## EXERCISE DESCRIPTION
Each record should be set down again so that it matches the original exactly.

## DATA SUPPLIED
----

Q: What does scalar-relativistic LDA give for a pair of neutral F and Mn atoms in vacuum (lowest electronic state found, relative to the separate atoms) (remark: not checked against measurements)?
A: The interaction energy ΔE_int at 0.125 Å is 10949.6 eV, the interaction energy ΔE_int at 0.15 Å is 7937.0 eV, the interaction energy ΔE_int at 0.2 Å is 4516.4 eV, the interaction energy ΔE_int at 0.25 Å is 2797.0 eV, the interaction energy ΔE_int at 0.3 Å is 1860.4 eV and the interaction energy ΔE_int at 0.35 Å is 1302.6 eV.

Task: estimate the scalar-relativistic MP2 result for a pair of neutral Ni and La atoms in vacuum (lowest electronic state found, relative to the separate atoms) (remark: not checked against measurements).
Answer: interaction energy ΔE_int at 1 Å 140.8 eV and interaction energy ΔE_int at 1.3 Å 28.21 eV

Task: estimate the scalar-relativistic Hartree-Fock result for an isolated pair of neutral Br and Hg atoms (lowest electronic state found, relative to the separate atoms) (remark: not checked against measurements).
Answer: interaction energy ΔE_int at 2.4 Å -0.415 eV

Q: What does scalar-relativistic MP2 give for a pair of neutral Ne and Zn atoms in vacuum (lowest electronic state found, relative to the separate atoms) (remark: not checked against measurements)?
A: The interaction energy ΔE_int at 0.45 Å is 808.3 eV, the interaction energy ΔE_int at 0.5 Å is 591.5 eV, the interaction energy ΔE_int at 0.6 Å is 338.2 eV, the interaction energy ΔE_int at 0.7 Å is 206.4 eV, the interaction energy ΔE_int at 0.8 Å is 129.4 eV and the interaction energy ΔE_int at 0.9 Å is 79.07 eV.

Task: estimate the scalar-relativistic PBE0 result for a pair of neutral Li and Ba atoms in vacuum (lowest electronic state found, relative to the separate atoms) (remark: not checked against measurements).
Answer: interaction energy ΔE_int at 0.1 Å 11097.1 eV, interaction energy ΔE_int at 0.125 Å 7682.1 eV, interaction energy ΔE_int at 0.15 Å 5622.2 eV, interaction energy ΔE_int at 0.2 Å 3318.8 eV, interaction energy ΔE_int at 0.25 Å 2093.1 eV and interaction energy ΔE_int at 0.3 Å 1388.7 eV

Task: estimate the scalar-relativistic CCSD(T) result for an isolated pair of neutral Cl and Se atoms (lowest electronic state found, relative to the separate atoms) (remark: not checked against measurements).
Answer: interaction energy ΔE_int at 0.9 Å 158.2 eV, interaction energy ΔE_int at 1 Å 104.8 eV, interaction energy ΔE_int at 1.1 Å 68.15 eV, interaction energy ΔE_int at 1.2 Å 43.08 eV, interaction energy ΔE_int at 1.3 Å 26.32 eV and interaction energy ΔE_int at 1.4 Å 15.31 eV

Q: What does scalar-relativistic MP2 give for a pair of neutral Ca and V atoms in vacuum (lowest electronic state found, relative to the separate atoms) (remark: not checked against measurements)?
A: The interaction energy ΔE_int at 0.7 Å is 306.6 eV, the interaction energy ΔE_int at 0.8 Å is 178.3 eV, the interaction energy ΔE_int at 0.9 Å is 112.5 eV, the interaction energy ΔE_int at 1 Å is 73.85 eV, the interaction energy ΔE_int at 1.1 Å is 47.60 eV and the interaction energy ΔE_int at 1.2 Å is 30.73 eV.

Q: What does scalar-relativistic LDA give for an isolated pair of neutral Ne and Se atoms (lowest electronic state found, relative to the separate atoms) (remark: not checked against measurements)?
A: The interaction energy ΔE_int at 2.8 Å is -0.019 eV and the interaction energy ΔE_int at 3 Å is -0.033 eV.

Q: What does scalar-relativistic PBE0 give for a pair of neutral Ru and La atoms in vacuum (lowest electronic state found, relative to the separate atoms) (remark: not checked against measurements)?
A: The interaction energy ΔE_int at 1.4 Å is 29.55 eV, the interaction energy ΔE_int at 1.5 Å is 14.84 eV, the interaction energy ΔE_int at 1.6 Å is 5.757 eV, the interaction energy ΔE_int at 1.8 Å is -2.820 eV and the interaction energy ΔE_int at 2 Å is -5.013 eV.

Q: What does scalar-relativistic ωB97M-V give for a pair of neutral He and Ag atoms in vacuum (lowest electronic state found, relative to the separate atoms) (remark: not checked against measurements)?
A: The interaction energy ΔE_int at 2.2 Å is 0.270 eV, the interaction energy ΔE_int at 2.4 Å is 0.160 eV, the interaction energy ΔE_int at 2.6 Å is 0.095 eV and the interaction energy ΔE_int at 2.8 Å is 0.056 eV.

Task: estimate the scalar-relativistic r2SCAN result for an isolated pair of neutral V and Ba atoms (lowest electronic state found, relative to the separate atoms) (remark: not checked against measurements; r2SCAN's free V atom has a configuration that isn't the lowest in CCSD(T)).
Answer: interaction energy ΔE_int at 1.6 Å 13.01 eV, interaction energy ΔE_int at 1.8 Å 4.849 eV, interaction energy ΔE_int at 2 Å 1.159 eV, interaction energy ΔE_int at 2.2 Å -0.380 eV and interaction energy ΔE_int at 2.4 Å -1.019 eV

Task: estimate the scalar-relativistic PBE0 result for an isolated pair of neutral Se and Ba atoms (lowest electronic state found, relative to the separate atoms) (remark: not checked against measurements).
Answer: interaction energy ΔE_int at 1.3 Å 73.48 eV, interaction energy ΔE_int at 1.4 Å 50.03 eV, interaction energy ΔE_int at 1.5 Å 33.61 eV, interaction energy ΔE_int at 1.6 Å 22.16 eV, interaction energy ΔE_int at 1.8 Å 8.457 eV and interaction energy ΔE_int at 2 Å 1.395 eV

Q: What does scalar-relativistic CCSD(T) give for a pair of neutral H and Ga atoms in vacuum (lowest electronic state found, relative to the separate atoms) (remark: not checked against measurements)?
A: The interaction energy ΔE_int at 0.6 Å is 39.83 eV, the interaction energy ΔE_int at 0.7 Å is 23.78 eV, the interaction energy ΔE_int at 0.8 Å is 13.84 eV, the interaction energy ΔE_int at 0.9 Å is 7.486 eV, the interaction energy ΔE_int at 1 Å is 3.393 eV and the interaction energy ΔE_int at 1.1 Å is 0.770 eV.

Q: What does scalar-relativistic r2SCAN give for a pair of neutral Nb and Xe atoms in vacuum (lowest electronic state found, relative to the separate atoms) (remark: not checked against measurements)?
A: The interaction energy ΔE_int at 0.8 Å is 642.2 eV, the interaction energy ΔE_int at 0.9 Å is 412.8 eV, the interaction energy ΔE_int at 1 Å is 275.7 eV, the interaction energy ΔE_int at 1.1 Å is 187.6 eV, the interaction energy ΔE_int at 1.2 Å is 129.3 eV and the interaction energy ΔE_int at 1.3 Å is 90.05 eV.

Q: What does scalar-relativistic CCSD(T) give for a pair of neutral Ne and Ir atoms in vacuum (lowest electronic state found, relative to the separate atoms) (remark: not checked against measurements; lacks spin-orbit coupling, which matters here)?
A: The interaction energy ΔE_int at 1.8 Å is 2.643 eV, the interaction energy ΔE_int at 2 Å is 1.370 eV, the interaction energy ΔE_int at 2.4 Å is 0.454 eV, the interaction energy ΔE_int at 2.6 Å is 0.253 eV and the interaction energy ΔE_int at 2.8 Å is 0.134 eV.

Q: What does scalar-relativistic CCSD(T) give for a pair of neutral La and Hf atoms in vacuum (lowest electronic state found, relative to the separate atoms) (remark: not checked against measurements; lacks spin-orbit coupling, which matters here)?
A: The interaction energy ΔE_int at 1.8 Å is 8.648 eV, the interaction energy ΔE_int at 2 Å is 1.908 eV, the interaction energy ΔE_int at 2.2 Å is -1.140 eV and the interaction energy ΔE_int at 2.4 Å is -2.180 eV.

----

## SOLUTION TO THIS EXERCISE
Q: What does scalar-relativistic LDA give for a pair of neutral F and Mn atoms in vacuum (lowest electronic state found, relative to the separate atoms) (remark: not checked against measurements)?
A: The interaction energy ΔE_int at 0.125 Å is 10949.6 eV, the interaction energy ΔE_int at 0.15 Å is 7937.0 eV, the interaction energy ΔE_int at 0.2 Å is 4516.4 eV, the interaction energy ΔE_int at 0.25 Å is 2797.0 eV, the interaction energy ΔE_int at 0.3 Å is 1860.4 eV and the interaction energy ΔE_int at 0.35 Å is 1302.6 eV.

Task: estimate the scalar-relativistic MP2 result for a pair of neutral Ni and La atoms in vacuum (lowest electronic state found, relative to the separate atoms) (remark: not checked against measurements).
Answer: interaction energy ΔE_int at 1 Å 140.8 eV and interaction energy ΔE_int at 1.3 Å 28.21 eV

Task: estimate the scalar-relativistic Hartree-Fock result for an isolated pair of neutral Br and Hg atoms (lowest electronic state found, relative to the separate atoms) (remark: not checked against measurements).
Answer: interaction energy ΔE_int at 2.4 Å -0.415 eV

Q: What does scalar-relativistic MP2 give for a pair of neutral Ne and Zn atoms in vacuum (lowest electronic state found, relative to the separate atoms) (remark: not checked against measurements)?
A: The interaction energy ΔE_int at 0.45 Å is 808.3 eV, the interaction energy ΔE_int at 0.5 Å is 591.5 eV, the interaction energy ΔE_int at 0.6 Å is 338.2 eV, the interaction energy ΔE_int at 0.7 Å is 206.4 eV, the interaction energy ΔE_int at 0.8 Å is 129.4 eV and the interaction energy ΔE_int at 0.9 Å is 79.07 eV.

Task: estimate the scalar-relativistic PBE0 result for a pair of neutral Li and Ba atoms in vacuum (lowest electronic state found, relative to the separate atoms) (remark: not checked against measurements).
Answer: interaction energy ΔE_int at 0.1 Å 11097.1 eV, interaction energy ΔE_int at 0.125 Å 7682.1 eV, interaction energy ΔE_int at 0.15 Å 5622.2 eV, interaction energy ΔE_int at 0.2 Å 3318.8 eV, interaction energy ΔE_int at 0.25 Å 2093.1 eV and interaction energy ΔE_int at 0.3 Å 1388.7 eV

Task: estimate the scalar-relativistic CCSD(T) result for an isolated pair of neutral Cl and Se atoms (lowest electronic state found, relative to the separate atoms) (remark: not checked against measurements).
Answer: interaction energy ΔE_int at 0.9 Å 158.2 eV, interaction energy ΔE_int at 1 Å 104.8 eV, interaction energy ΔE_int at 1.1 Å 68.15 eV, interaction energy ΔE_int at 1.2 Å 43.08 eV, interaction energy ΔE_int at 1.3 Å 26.32 eV and interaction energy ΔE_int at 1.4 Å 15.31 eV

Q: What does scalar-relativistic MP2 give for a pair of neutral Ca and V atoms in vacuum (lowest electronic state found, relative to the separate atoms) (remark: not checked against measurements)?
A: The interaction energy ΔE_int at 0.7 Å is 306.6 eV, the interaction energy ΔE_int at 0.8 Å is 178.3 eV, the interaction energy ΔE_int at 0.9 Å is 112.5 eV, the interaction energy ΔE_int at 1 Å is 73.85 eV, the interaction energy ΔE_int at 1.1 Å is 47.60 eV and the interaction energy ΔE_int at 1.2 Å is 30.73 eV.

Q: What does scalar-relativistic LDA give for an isolated pair of neutral Ne and Se atoms (lowest electronic state found, relative to the separate atoms) (remark: not checked against measurements)?
A: The interaction energy ΔE_int at 2.8 Å is -0.019 eV and the interaction energy ΔE_int at 3 Å is -0.033 eV.

Q: What does scalar-relativistic PBE0 give for a pair of neutral Ru and La atoms in vacuum (lowest electronic state found, relative to the separate atoms) (remark: not checked against measurements)?
A: The interaction energy ΔE_int at 1.4 Å is 29.55 eV, the interaction energy ΔE_int at 1.5 Å is 14.84 eV, the interaction energy ΔE_int at 1.6 Å is 5.757 eV, the interaction energy ΔE_int at 1.8 Å is -2.820 eV and the interaction energy ΔE_int at 2 Å is -5.013 eV.

Q: What does scalar-relativistic ωB97M-V give for a pair of neutral He and Ag atoms in vacuum (lowest electronic state found, relative to the separate atoms) (remark: not checked against measurements)?
A: The interaction energy ΔE_int at 2.2 Å is 0.270 eV, the interaction energy ΔE_int at 2.4 Å is 0.160 eV, the interaction energy ΔE_int at 2.6 Å is 0.095 eV and the interaction energy ΔE_int at 2.8 Å is 0.056 eV.

Task: estimate the scalar-relativistic r2SCAN result for an isolated pair of neutral V and Ba atoms (lowest electronic state found, relative to the separate atoms) (remark: not checked against measurements; r2SCAN's free V atom has a configuration that isn't the lowest in CCSD(T)).
Answer: interaction energy ΔE_int at 1.6 Å 13.01 eV, interaction energy ΔE_int at 1.8 Å 4.849 eV, interaction energy ΔE_int at 2 Å 1.159 eV, interaction energy ΔE_int at 2.2 Å -0.380 eV and interaction energy ΔE_int at 2.4 Å -1.019 eV

Task: estimate the scalar-relativistic PBE0 result for an isolated pair of neutral Se and Ba atoms (lowest electronic state found, relative to the separate atoms) (remark: not checked against measurements).
Answer: interaction energy ΔE_int at 1.3 Å 73.48 eV, interaction energy ΔE_int at 1.4 Å 50.03 eV, interaction energy ΔE_int at 1.5 Å 33.61 eV, interaction energy ΔE_int at 1.6 Å 22.16 eV, interaction energy ΔE_int at 1.8 Å 8.457 eV and interaction energy ΔE_int at 2 Å 1.395 eV

Q: What does scalar-relativistic CCSD(T) give for a pair of neutral H and Ga atoms in vacuum (lowest electronic state found, relative to the separate atoms) (remark: not checked against measurements)?
A: The interaction energy ΔE_int at 0.6 Å is 39.83 eV, the interaction energy ΔE_int at 0.7 Å is 23.78 eV, the interaction energy ΔE_int at 0.8 Å is 13.84 eV, the interaction energy ΔE_int at 0.9 Å is 7.486 eV, the interaction energy ΔE_int at 1 Å is 3.393 eV and the interaction energy ΔE_int at 1.1 Å is 0.770 eV.

Q: What does scalar-relativistic r2SCAN give for a pair of neutral Nb and Xe atoms in vacuum (lowest electronic state found, relative to the separate atoms) (remark: not checked against measurements)?
A: The interaction energy ΔE_int at 0.8 Å is 642.2 eV, the interaction energy ΔE_int at 0.9 Å is 412.8 eV, the interaction energy ΔE_int at 1 Å is 275.7 eV, the interaction energy ΔE_int at 1.1 Å is 187.6 eV, the interaction energy ΔE_int at 1.2 Å is 129.3 eV and the interaction energy ΔE_int at 1.3 Å is 90.05 eV.

Q: What does scalar-relativistic CCSD(T) give for a pair of neutral Ne and Ir atoms in vacuum (lowest electronic state found, relative to the separate atoms) (remark: not checked against measurements; lacks spin-orbit coupling, which matters here)?
A: The interaction energy ΔE_int at 1.8 Å is 2.643 eV, the interaction energy ΔE_int at 2 Å is 1.370 eV, the interaction energy ΔE_int at 2.4 Å is 0.454 eV, the interaction energy ΔE_int at 2.6 Å is 0.253 eV and the interaction energy ΔE_int at 2.8 Å is 0.134 eV.

Q: What does scalar-relativistic CCSD(T) give for a pair of neutral La and Hf atoms in vacuum (lowest electronic state found, relative to the separate atoms) (remark: not checked against measurements; lacks spin-orbit coupling, which matters here)?
A: The interaction energy ΔE_int at 1.8 Å is 8.648 eV, the interaction energy ΔE_int at 2 Å is 1.908 eV, the interaction energy ΔE_int at 2.2 Å is -1.140 eV and the interaction energy ΔE_int at 2.4 Å is -2.180 eV.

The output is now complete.